In the entries below, find the lines that contain the word "structure" and copy them.

(Saved entries)

------

# Simulated properties of Y12ZnSn4, polymorph F1

Y12ZnSn4 is treated as an alloy, with no charges. A structure search gave the polymorphs and their orderings their names. “The learned potential” is the interatomic potential of that search. PET-MAD and PET-OMat are open learned potentials, and are named wherever they're used. Our DFT code, like VASP, is a plane-wave DFT code. These logs supplement a report on the compound, whose other calculations supply the inputs that aren't derived here.

F1-1, one ordering of polymorph F1, as relaxed in r²SCAN+rVV10 with no U, in fractional coordinates:
C2/m; a 14.139, b 9.760, c 8.081, α 90.0, β 118.7, γ 90.0
Y 8j 0.790 0.311 0.733
Y 8j 0.055 0.675 0.738
Y 4i 0.580 0.500 0.392
Y 4i 0.310 0.500 0.014
Zn 2b 0.000 0.500 0.000
Sn 4g 0.000 0.159 0.000
Sn 4i 0.176 0.500 0.557
Y has 11 to 13 neighbours at 3.05–3.93 Å; Zn has 8 neighbours at 3.10–3.28 Å (uncounted ones from 3.33, among them Sn); Sn has 8 or 10 neighbours at 3.05–3.43 Å (uncounted ones from 3.11, among them Zn/Sn).

A calculation below may use another cell or other axes, or relax the structure again.

## Charges and bonding of Y12ZnSn4 in polymorph F1

Values are weighted means over 2 orderings of this polymorph, ordering F1-1 (C2/m) (95%) and ordering F1-3 (C2) (5%), which together stand for 100% of its weight at 300 K. Each one's share includes the orderings that it stands for, which have no DFT of their own.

------

- ANSWER
Y12ZnSn4 is treated as an alloy, with no charges. A structure search gave the polymorphs and their orderings their names. “The learned potential” is the interatomic potential of that search. PET-MAD and PET-OMat are open learned potentials, and are named wherever they're used. Our DFT code, like VASP, is a plane-wave DFT code. These logs supplement a report on the compound, whose other calculations supply the inputs that aren't derived here.
A calculation below may use another cell or other axes, or relax the structure again.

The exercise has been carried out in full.